■ WHAT TO PRODUCE ■
The result must match the data exactly, line for line.

Stored data
DFT (PBEsol) predicts that B on N's site next to interstitial H in h-BN in P63/mmc (at the measured lattice, charge -1, Cs symmetry) has a d_min(B–H) at the defect of 1.226 Å.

Simulation summary

crystal, theory, shortest bond from adsorbate C to surface Ir [Å], longest C-C bond length within the adsorbate [Å]
CHCCHCHCHC on the (111) surface of iridium, rev-vdW-DF2, 1.99, 1.48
DFT results

Crystal	Symmetry	System	Method	Computed smallest valence-to-conduction band gap at the same k-point [eV]
rhombohedral ordered Sc₀.₆In₀.₄N	R3̄m	+0.75% biaxial strain in the (0001) plane	hybrid DFT (HSE06)	3.158
SnSiO4	I41md	-	DFT (LDA)	2.443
Computed values

compound & space group & functional & net magnetization [Bohr magnetons per atom] \\
\hline
LaHgAsO & P4/nmm & PBE & 0.0 \\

■ RESULT OF THIS EXERCISE ■
DFT (PBEsol) predicts that B on N's site next to interstitial H in h-BN in P63/mmc (at the measured lattice, charge -1, Cs symmetry) has a d_min(B–H) at the defect of 1.226 Å.

Simulation summary

crystal, theory, shortest bond from adsorbate C to surface Ir [Å], longest C-C bond length within the adsorbate [Å]
CHCCHCHCHC on the (111) surface of iridium, rev-vdW-DF2, 1.99, 1.48
DFT results

Crystal	Symmetry	System	Method	Computed smallest valence-to-conduction band gap at the same k-point [eV]
rhombohedral ordered Sc₀.₆In₀.₄N	R3̄m	+0.75% biaxial strain in the (0001) plane	hybrid DFT (HSE06)	3.158
SnSiO4	I41md	-	DFT (LDA)	2.443
Computed values

compound & space group & functional & net magnetization [Bohr magnetons per atom] \\
\hline
LaHgAsO & P4/nmm & PBE & 0.0 \\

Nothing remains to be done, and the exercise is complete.